TASK BRIEF: A line below contains "Answer: highest Γ-point phonon frequency 313", and a later one contains "A: The highest Γ-point phonon frequency is 290". Repeat both, with every line between them, exactly.

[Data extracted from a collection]
Calculated properties

Task: estimate the vdW-DF2 result for InGaPSb (Pmm2, no. 25) (remark: without LO-TO splitting).
Answer: highest Γ-point phonon frequency 274 1/cm

Task: estimate the r²SCAN result for K2ZnPbO4 (P2/m, no. 10) (constrained to the K2CdPbO4 lattice) (remark: without LO-TO splitting).
Answer: highest Γ-point phonon frequency 467 1/cm

Task: estimate the PBEsol result for Rh2CdCu3 (Cmmm, no. 65) (remark: without LO-TO splitting).
Answer: highest Γ-point phonon frequency 243 1/cm

Q: What does r²SCAN give for Pb6CdSTe6 (R3m, no. 160) (remark: without LO-TO splitting)?
A: The highest Γ-point phonon frequency is 189 1/cm.

Task: estimate the PBEsol result for In5AlN6 (P3m1) (remark: without LO-TO splitting).
Answer: highest Γ-point phonon frequency 730 1/cm

Task: estimate the r²SCAN result for Cr3Al (Fm-3m, no. 225) (remark: doubtful; without LO-TO splitting).
Answer: highest Γ-point phonon frequency 357 1/cm

Q: What does PBEsol give for Tl6WO12 (R-3) (on the lattice of Sc6WO12) (remark: without LO-TO splitting)?
A: The highest Γ-point phonon frequency is 925 1/cm.

Q: What does r²SCAN+D4 give for LiO2Cl (Cmcm) (remark: without LO-TO splitting)?
A: The highest Γ-point phonon frequency is 848 1/cm.

Task: estimate the r²SCAN+D3(BJ) result for Zr3S2Se4 (P-3m1) (remark: without LO-TO splitting).
Answer: highest Γ-point phonon frequency 329 1/cm

Task: estimate the PET-OMAD-S (machine-learned potential) result for Sb4AlNAs4 (I-4, no. 82) (uniaxially strained by -0.5% along [110]) (remark: doubtful: the cells may differ in a second way, such as a distortion that only some of them made, so their differences needn't come from the stated change; without LO-TO splitting).
Answer: highest Γ-point phonon frequency 379 1/cm

Task: estimate the PBEsol result for WO3 (Pbcn, no. 60) (at a pressure of 3 GPa) (remark: without LO-TO splitting).
Answer: highest Γ-point phonon frequency 1064 1/cm

Q: What does HSE06 give for TiCu2Si (P4/mmm, no. 123) (remark: doubtful: it relaxed to a cell whose proportions differ from the given one's by over 8%; without LO-TO splitting)?
A: The highest Γ-point phonon frequency is 410 1/cm.

Q: What does HSEsol give for ZrPtCoZn (I-4m2, no. 119) (remark: without LO-TO splitting)?
A: The highest Γ-point phonon frequency is 223 1/cm.

Task: estimate the PBEsol result for W2CuCS2 (P3m1, no. 156) (remark: without LO-TO splitting).
Answer: highest Γ-point phonon frequency 667 1/cm

Task: estimate the PBEsol result for LiVTe2 (P63/mmc) (-1% biaxial strain in the (0001) plane) (remark: without LO-TO splitting).
Answer: highest Γ-point phonon frequency 353 1/cm

Q: What does PET-OMAD-S+D3(BJ) (machine-learned potential) give for BaMgGeSe4 (P4/nbm, no. 125) (remark: without LO-TO splitting)?
A: The highest Γ-point phonon frequency is 347 1/cm.

Q: What does r²SCAN give for Ca4N2ClI (R-3m, no. 166) (biaxially strained by +2.4% in the (11-20) plane) (remark: without LO-TO splitting)?
A: The highest Γ-point phonon frequency is 482 1/cm.

Q: What does PBEsol give for CuSnAsSe (R3m) (on the lattice of CuGeAsSe) (remark: without LO-TO splitting)?
A: The highest Γ-point phonon frequency is 271 1/cm.

Task: estimate the PBEsol result for RbNbSe3 (Cmc21) (remark: without LO-TO splitting).
Answer: highest Γ-point phonon frequency 313 1/cm

Task: estimate the r²SCAN+D3(BJ)-ATM result for AlPOTeSe2 (P1, no. 1) (remark: without LO-TO splitting).
Answer: highest Γ-point phonon frequency 958 1/cm

Q: What does PET-OMAD-S (machine-learned potential) give for In4AlAs2Bi3 (Imm2) (remark: without LO-TO splitting)?
A: The highest Γ-point phonon frequency is 290 1/cm.

Q: What does PET-MAD-S 1.6+D3(BJ) (machine-learned potential) give for Sc3Se2SF3 (R32, no. 155) (remark: without LO-TO splitting)?
A: The highest Γ-point phonon frequency is 387 1/cm.

Task: estimate the HSE06 result for RbLi2SbBr6 (R-3, no. 148) (remark: without LO-TO splitting).
Answer: highest Γ-point phonon frequency 257 1/cm

Q: What does r²SCAN give for BaBSe3 (P1, no. 1) (constrained to the BaBS3 lattice) (remark: without LO-TO splitting)?
A: The highest Γ-point phonon frequency is 856 1/cm.

Task: estimate the MACE-MPA-0 (machine-learned potential) result for HfZrV10 (C2/m) (+1.6% biaxial strain in the (001) plane) (remark: without LO-TO splitting).
Answer: highest Γ-point phonon frequency 249 1/cm

Q: What does r²SCAN+D3(BJ) give for Sr2SCl2 (R-3m) (remark: without LO-TO splitting)?
A: The highest Γ-point phonon frequency is 242 1/cm.

Q: What does PBEsol give for Cu2SnS3 (Imm2, no. 44) (at a pressure of 6 GPa) (remark: without LO-TO splitting)?
A: The highest Γ-point phonon frequency is 375 1/cm.

Task: estimate the PBEsol result for Cs2SrCdCl6 (Fm-3m, no. 225) (biaxially strained by +0.8% in the (110) plane) (remark: without LO-TO splitting).
Answer: highest Γ-point phonon frequency 279 1/cm

Task: estimate the HSE06 result for BAl3N2P2 (P3m1, no. 156) (remark: without LO-TO splitting).
Answer: highest Γ-point phonon frequency 1233 1/cm

Q: What does BLYP+D3(BJ) give for CuHg2InSe4 (I-42m, no. 121) (remark: without LO-TO splitting)?
A: The highest Γ-point phonon frequency is 206 1/cm.

Task: estimate the PET-MAD-S 1.6 (machine-learned potential) result for Zr2TiNb6 (Fmmm, no. 69) (at a pressure of 9 GPa) (remark: without LO-TO splitting).
Answer: highest Γ-point phonon frequency 197 1/cm

Task: estimate the rigid-ion Morse (force field) result for Ca3ZnO4 (I4/mmm, no. 139) (remark: without LO-TO splitting).
Answer: highest Γ-point phonon frequency 599 1/cm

EXERCISE OUTPUT:
Answer: highest Γ-point phonon frequency 313 1/cm

Task: estimate the r²SCAN+D3(BJ)-ATM result for AlPOTeSe2 (P1, no. 1) (remark: without LO-TO splitting).
Answer: highest Γ-point phonon frequency 958 1/cm

Q: What does PET-OMAD-S (machine-learned potential) give for In4AlAs2Bi3 (Imm2) (remark: without LO-TO splitting)?
A: The highest Γ-point phonon frequency is 290 1/cm.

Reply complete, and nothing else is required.